• [WHAT THE TASK REQUIRES]: Exactly as written, output each of the entries below.

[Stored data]
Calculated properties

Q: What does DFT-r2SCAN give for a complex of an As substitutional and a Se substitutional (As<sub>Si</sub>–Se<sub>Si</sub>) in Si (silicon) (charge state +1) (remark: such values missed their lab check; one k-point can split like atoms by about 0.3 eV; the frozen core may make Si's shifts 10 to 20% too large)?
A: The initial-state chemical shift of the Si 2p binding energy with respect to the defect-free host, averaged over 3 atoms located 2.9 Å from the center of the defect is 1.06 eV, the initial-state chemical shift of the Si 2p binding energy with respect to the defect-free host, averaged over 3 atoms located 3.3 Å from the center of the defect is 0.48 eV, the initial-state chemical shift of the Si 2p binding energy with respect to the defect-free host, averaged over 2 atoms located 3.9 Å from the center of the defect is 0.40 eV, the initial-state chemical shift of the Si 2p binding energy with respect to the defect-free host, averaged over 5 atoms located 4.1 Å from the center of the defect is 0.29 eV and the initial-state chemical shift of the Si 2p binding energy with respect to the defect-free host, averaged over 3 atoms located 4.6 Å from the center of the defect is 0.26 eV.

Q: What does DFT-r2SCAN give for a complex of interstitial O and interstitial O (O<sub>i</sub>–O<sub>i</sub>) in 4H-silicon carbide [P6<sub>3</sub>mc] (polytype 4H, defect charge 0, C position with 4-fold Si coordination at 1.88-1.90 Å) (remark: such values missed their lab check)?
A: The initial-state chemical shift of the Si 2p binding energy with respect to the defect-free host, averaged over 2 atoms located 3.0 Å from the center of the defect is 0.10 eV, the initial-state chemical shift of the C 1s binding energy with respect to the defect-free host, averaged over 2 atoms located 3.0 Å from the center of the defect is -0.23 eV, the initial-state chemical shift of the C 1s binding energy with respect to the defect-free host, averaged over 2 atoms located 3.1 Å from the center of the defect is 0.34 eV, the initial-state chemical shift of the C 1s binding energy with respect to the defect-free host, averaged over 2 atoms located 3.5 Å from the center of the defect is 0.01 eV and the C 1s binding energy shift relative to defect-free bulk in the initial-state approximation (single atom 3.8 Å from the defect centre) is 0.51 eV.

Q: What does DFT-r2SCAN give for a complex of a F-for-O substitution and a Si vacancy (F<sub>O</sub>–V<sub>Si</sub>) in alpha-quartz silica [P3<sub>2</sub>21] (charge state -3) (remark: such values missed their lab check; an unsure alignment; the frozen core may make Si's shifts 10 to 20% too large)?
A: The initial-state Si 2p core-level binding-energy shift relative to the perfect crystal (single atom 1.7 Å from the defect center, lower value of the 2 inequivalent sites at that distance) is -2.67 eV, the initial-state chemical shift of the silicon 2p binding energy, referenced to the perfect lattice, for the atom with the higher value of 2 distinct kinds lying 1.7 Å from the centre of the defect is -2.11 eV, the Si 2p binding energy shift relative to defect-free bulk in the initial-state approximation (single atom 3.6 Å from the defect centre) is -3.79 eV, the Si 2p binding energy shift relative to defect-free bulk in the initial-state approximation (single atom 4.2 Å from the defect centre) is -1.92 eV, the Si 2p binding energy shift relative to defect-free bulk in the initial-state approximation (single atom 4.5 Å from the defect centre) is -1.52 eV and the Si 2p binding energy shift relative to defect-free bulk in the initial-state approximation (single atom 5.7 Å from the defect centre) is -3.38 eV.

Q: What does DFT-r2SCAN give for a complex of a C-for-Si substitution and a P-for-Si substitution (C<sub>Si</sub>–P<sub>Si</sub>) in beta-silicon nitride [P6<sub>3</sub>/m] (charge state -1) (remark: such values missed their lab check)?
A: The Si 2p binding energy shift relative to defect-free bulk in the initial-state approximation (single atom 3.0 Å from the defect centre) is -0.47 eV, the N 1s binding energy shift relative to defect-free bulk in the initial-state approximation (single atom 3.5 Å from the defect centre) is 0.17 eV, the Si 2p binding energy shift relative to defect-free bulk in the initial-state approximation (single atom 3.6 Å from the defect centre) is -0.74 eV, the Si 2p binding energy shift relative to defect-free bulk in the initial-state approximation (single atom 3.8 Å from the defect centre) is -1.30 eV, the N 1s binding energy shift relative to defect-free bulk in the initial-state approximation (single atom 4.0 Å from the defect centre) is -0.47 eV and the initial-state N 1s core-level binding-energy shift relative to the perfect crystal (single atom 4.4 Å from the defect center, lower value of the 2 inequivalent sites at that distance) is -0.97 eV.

• [ANSWER FOR THE TASK]:
Calculated properties

Q: What does DFT-r2SCAN give for a complex of an As substitutional and a Se substitutional (As<sub>Si</sub>–Se<sub>Si</sub>) in Si (silicon) (charge state +1) (remark: such values missed their lab check; one k-point can split like atoms by about 0.3 eV; the frozen core may make Si's shifts 10 to 20% too large)?
A: The initial-state chemical shift of the Si 2p binding energy with respect to the defect-free host, averaged over 3 atoms located 2.9 Å from the center of the defect is 1.06 eV, the initial-state chemical shift of the Si 2p binding energy with respect to the defect-free host, averaged over 3 atoms located 3.3 Å from the center of the defect is 0.48 eV, the initial-state chemical shift of the Si 2p binding energy with respect to the defect-free host, averaged over 2 atoms located 3.9 Å from the center of the defect is 0.40 eV, the initial-state chemical shift of the Si 2p binding energy with respect to the defect-free host, averaged over 5 atoms located 4.1 Å from the center of the defect is 0.29 eV and the initial-state chemical shift of the Si 2p binding energy with respect to the defect-free host, averaged over 3 atoms located 4.6 Å from the center of the defect is 0.26 eV.

Q: What does DFT-r2SCAN give for a complex of interstitial O and interstitial O (O<sub>i</sub>–O<sub>i</sub>) in 4H-silicon carbide [P6<sub>3</sub>mc] (polytype 4H, defect charge 0, C position with 4-fold Si coordination at 1.88-1.90 Å) (remark: such values missed their lab check)?
A: The initial-state chemical shift of the Si 2p binding energy with respect to the defect-free host, averaged over 2 atoms located 3.0 Å from the center of the defect is 0.10 eV, the initial-state chemical shift of the C 1s binding energy with respect to the defect-free host, averaged over 2 atoms located 3.0 Å from the center of the defect is -0.23 eV, the initial-state chemical shift of the C 1s binding energy with respect to the defect-free host, averaged over 2 atoms located 3.1 Å from the center of the defect is 0.34 eV, the initial-state chemical shift of the C 1s binding energy with respect to the defect-free host, averaged over 2 atoms located 3.5 Å from the center of the defect is 0.01 eV and the C 1s binding energy shift relative to defect-free bulk in the initial-state approximation (single atom 3.8 Å from the defect centre) is 0.51 eV.

Q: What does DFT-r2SCAN give for a complex of a F-for-O substitution and a Si vacancy (F<sub>O</sub>–V<sub>Si</sub>) in alpha-quartz silica [P3<sub>2</sub>21] (charge state -3) (remark: such values missed their lab check; an unsure alignment; the frozen core may make Si's shifts 10 to 20% too large)?
A: The initial-state Si 2p core-level binding-energy shift relative to the perfect crystal (single atom 1.7 Å from the defect center, lower value of the 2 inequivalent sites at that distance) is -2.67 eV, the initial-state chemical shift of the silicon 2p binding energy, referenced to the perfect lattice, for the atom with the higher value of 2 distinct kinds lying 1.7 Å from the centre of the defect is -2.11 eV, the Si 2p binding energy shift relative to defect-free bulk in the initial-state approximation (single atom 3.6 Å from the defect centre) is -3.79 eV, the Si 2p binding energy shift relative to defect-free bulk in the initial-state approximation (single atom 4.2 Å from the defect centre) is -1.92 eV, the Si 2p binding energy shift relative to defect-free bulk in the initial-state approximation (single atom 4.5 Å from the defect centre) is -1.52 eV and the Si 2p binding energy shift relative to defect-free bulk in the initial-state approximation (single atom 5.7 Å from the defect centre) is -3.38 eV.

Q: What does DFT-r2SCAN give for a complex of a C-for-Si substitution and a P-for-Si substitution (C<sub>Si</sub>–P<sub>Si</sub>) in beta-silicon nitride [P6<sub>3</sub>/m] (charge state -1) (remark: such values missed their lab check)?
A: The Si 2p binding energy shift relative to defect-free bulk in the initial-state approximation (single atom 3.0 Å from the defect centre) is -0.47 eV, the N 1s binding energy shift relative to defect-free bulk in the initial-state approximation (single atom 3.5 Å from the defect centre) is 0.17 eV, the Si 2p binding energy shift relative to defect-free bulk in the initial-state approximation (single atom 3.6 Å from the defect centre) is -0.74 eV, the Si 2p binding energy shift relative to defect-free bulk in the initial-state approximation (single atom 3.8 Å from the defect centre) is -1.30 eV, the N 1s binding energy shift relative to defect-free bulk in the initial-state approximation (single atom 4.0 Å from the defect centre) is -0.47 eV and the initial-state N 1s core-level binding-energy shift relative to the perfect crystal (single atom 4.4 Å from the defect center, lower value of the 2 inequivalent sites at that distance) is -0.97 eV.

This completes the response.